=== EXERCISE DETAILS ===
The response should contain every record, reproduced exactly.

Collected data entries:

%%

Relaxed structures: P42/mnm GeO2(110) on F-43m CdSe(110)

3 cells of GeO2(110) on 2 of CdSe(110), with [1-10] along [001]; the film is strained by +0.2% and −1.8% in the plane and +0.1% along its normal. The learned potential PET-MAD placed the film on the substrate, for up to three pairs of terminations. DFT then relaxed up to 6 Å on each side of the interface, with the rest of the substrate held and the rest of the film rigid, and the same atoms of each slab alone.

The strained slab of P42/mnm GeO2(110) alone (36 Ge and 72 O atoms), relaxed in r2SCAN+rVV10:
108
Lattice="0 6.1109 0 -8.6421 0 0 0 0 32" pbc="T T F"
O -7.188 4.787 6.948
O -4.308 4.787 6.948
O -1.427 4.787 6.948
Ge -8.629 4.788 8.012
Ge -5.748 4.786 8.013
Ge -2.868 4.786 8.012
O -8.63 0.593 8.073
O -5.749 0.592 8.072
O -2.867 0.59 8.072
O -8.63 2.872 8.073
O -5.748 2.869 8.073
O -2.868 2.872 8.073
Ge -7.19 1.731 8.357
Ge -4.307 1.731 8.357
Ge -1.429 1.731 8.357
O -7.189 4.787 9.399
O -4.306 4.785 9.399
O -1.426 4.787 9.399
O -7.189 1.732 10.145
O -4.308 1.732 10.145
O -1.427 1.731 10.145
O -8.629 3.584 11.332
O -5.749 3.583 11.331
O -2.868 3.583 11.33
Ge -7.189 4.787 11.261
Ge -4.308 4.787 11.261
Ge -1.428 4.787 11.261
O -8.63 5.991 11.329
O -5.749 5.991 11.329
O -2.868 5.99 11.329
Ge -8.629 1.732 11.386
Ge -5.748 1.731 11.386
Ge -2.868 1.731 11.386
O -7.189 1.732 12.544
O -4.308 1.732 12.544
O -1.427 1.732 12.544
O -7.189 4.787 13.228
O -4.308 4.787 13.228
O -1.427 4.787 13.228
O -8.628 0.541 14.443
O -5.747 0.541 14.443
O -2.866 0.541 14.443
Ge -7.187 1.732 14.443
Ge -4.307 1.732 14.443
Ge -1.426 1.732 14.443
O -8.628 2.924 14.442
O -5.747 2.924 14.442
O -2.866 2.924 14.442
Ge -8.629 4.788 14.443
Ge -5.748 4.788 14.443
Ge -2.867 4.788 14.443
O -7.189 4.788 15.658
O -4.308 4.788 15.658
O -1.427 4.788 15.658
O -7.189 1.732 16.343
O -4.308 1.732 16.343
O -1.427 1.732 16.343
Ge -8.629 1.732 17.558
Ge -5.748 1.732 17.558
Ge -2.867 1.732 17.558
O -8.628 3.596 17.557
O -5.747 3.596 17.557
O -2.866 3.596 17.557
Ge -7.187 4.788 17.558
Ge -4.307 4.788 17.558
Ge -1.426 4.788 17.558
O -8.628 5.979 17.557
O -5.747 5.979 17.557
O -2.866 5.979 17.557
O -7.189 1.732 18.773
O -4.308 1.732 18.773
O -1.427 1.732 18.773
O -7.189 4.787 19.457
O -4.308 4.787 19.457
O -1.427 4.787 19.457
Ge -8.629 4.786 20.614
Ge -5.748 4.786 20.614
Ge -2.868 4.786 20.614
O -8.629 0.527 20.669
O -5.748 0.527 20.669
O -2.867 0.527 20.669
Ge -7.189 1.731 20.73
Ge -4.308 1.731 20.73
Ge -1.427 1.731 20.73
O -8.629 2.934 20.673
O -5.748 2.934 20.673
O -2.868 2.934 20.673
O -7.189 4.787 21.857
O -4.309 4.787 21.857
O -1.428 4.787 21.857
O -7.187 1.728 22.599
O -4.307 1.728 22.599
O -1.426 1.728 22.599
Ge -7.189 4.787 23.646
Ge -4.308 4.787 23.646
Ge -1.428 4.787 23.646
O -8.628 3.65 23.945
O -5.748 3.65 23.945
O -2.867 3.65 23.945
Ge -8.631 1.731 23.975
Ge -5.75 1.731 23.975
Ge -2.869 1.731 23.975
O -8.63 5.921 23.952
O -5.749 5.921 23.952
O -2.868 5.921 23.952
O -7.191 1.735 25.047
O -4.31 1.735 25.047
O -1.429 1.735 25.047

%%

=== OUTPUT FOR THIS TASK ===
Relaxed structures: P42/mnm GeO2(110) on F-43m CdSe(110)

3 cells of GeO2(110) on 2 of CdSe(110), with [1-10] along [001]; the film is strained by +0.2% and −1.8% in the plane and +0.1% along its normal. The learned potential PET-MAD placed the film on the substrate, for up to three pairs of terminations. DFT then relaxed up to 6 Å on each side of the interface, with the rest of the substrate held and the rest of the film rigid, and the same atoms of each slab alone.

The strained slab of P42/mnm GeO2(110) alone (36 Ge and 72 O atoms), relaxed in r2SCAN+rVV10:
108
Lattice="0 6.1109 0 -8.6421 0 0 0 0 32" pbc="T T F"
O -7.188 4.787 6.948
O -4.308 4.787 6.948
O -1.427 4.787 6.948
Ge -8.629 4.788 8.012
Ge -5.748 4.786 8.013
Ge -2.868 4.786 8.012
O -8.63 0.593 8.073
O -5.749 0.592 8.072
O -2.867 0.59 8.072
O -8.63 2.872 8.073
O -5.748 2.869 8.073
O -2.868 2.872 8.073
Ge -7.19 1.731 8.357
Ge -4.307 1.731 8.357
Ge -1.429 1.731 8.357
O -7.189 4.787 9.399
O -4.306 4.785 9.399
O -1.426 4.787 9.399
O -7.189 1.732 10.145
O -4.308 1.732 10.145
O -1.427 1.731 10.145
O -8.629 3.584 11.332
O -5.749 3.583 11.331
O -2.868 3.583 11.33
Ge -7.189 4.787 11.261
Ge -4.308 4.787 11.261
Ge -1.428 4.787 11.261
O -8.63 5.991 11.329
O -5.749 5.991 11.329
O -2.868 5.99 11.329
Ge -8.629 1.732 11.386
Ge -5.748 1.731 11.386
Ge -2.868 1.731 11.386
O -7.189 1.732 12.544
O -4.308 1.732 12.544
O -1.427 1.732 12.544
O -7.189 4.787 13.228
O -4.308 4.787 13.228
O -1.427 4.787 13.228
O -8.628 0.541 14.443
O -5.747 0.541 14.443
O -2.866 0.541 14.443
Ge -7.187 1.732 14.443
Ge -4.307 1.732 14.443
Ge -1.426 1.732 14.443
O -8.628 2.924 14.442
O -5.747 2.924 14.442
O -2.866 2.924 14.442
Ge -8.629 4.788 14.443
Ge -5.748 4.788 14.443
Ge -2.867 4.788 14.443
O -7.189 4.788 15.658
O -4.308 4.788 15.658
O -1.427 4.788 15.658
O -7.189 1.732 16.343
O -4.308 1.732 16.343
O -1.427 1.732 16.343
Ge -8.629 1.732 17.558
Ge -5.748 1.732 17.558
Ge -2.867 1.732 17.558
O -8.628 3.596 17.557
O -5.747 3.596 17.557
O -2.866 3.596 17.557
Ge -7.187 4.788 17.558
Ge -4.307 4.788 17.558
Ge -1.426 4.788 17.558
O -8.628 5.979 17.557
O -5.747 5.979 17.557
O -2.866 5.979 17.557
O -7.189 1.732 18.773
O -4.308 1.732 18.773
O -1.427 1.732 18.773
O -7.189 4.787 19.457
O -4.308 4.787 19.457
O -1.427 4.787 19.457
Ge -8.629 4.786 20.614
Ge -5.748 4.786 20.614
Ge -2.868 4.786 20.614
O -8.629 0.527 20.669
O -5.748 0.527 20.669
O -2.867 0.527 20.669
Ge -7.189 1.731 20.73
Ge -4.308 1.731 20.73
Ge -1.427 1.731 20.73
O -8.629 2.934 20.673
O -5.748 2.934 20.673
O -2.868 2.934 20.673
O -7.189 4.787 21.857
O -4.309 4.787 21.857
O -1.428 4.787 21.857
O -7.187 1.728 22.599
O -4.307 1.728 22.599
O -1.426 1.728 22.599
Ge -7.189 4.787 23.646
Ge -4.308 4.787 23.646
Ge -1.428 4.787 23.646
O -8.628 3.65 23.945
O -5.748 3.65 23.945
O -2.867 3.65 23.945
Ge -8.631 1.731 23.975
Ge -5.75 1.731 23.975
Ge -2.869 1.731 23.975
O -8.63 5.921 23.952
O -5.749 5.921 23.952
O -2.868 5.921 23.952
O -7.191 1.735 25.047
O -4.31 1.735 25.047
O -1.429 1.735 25.047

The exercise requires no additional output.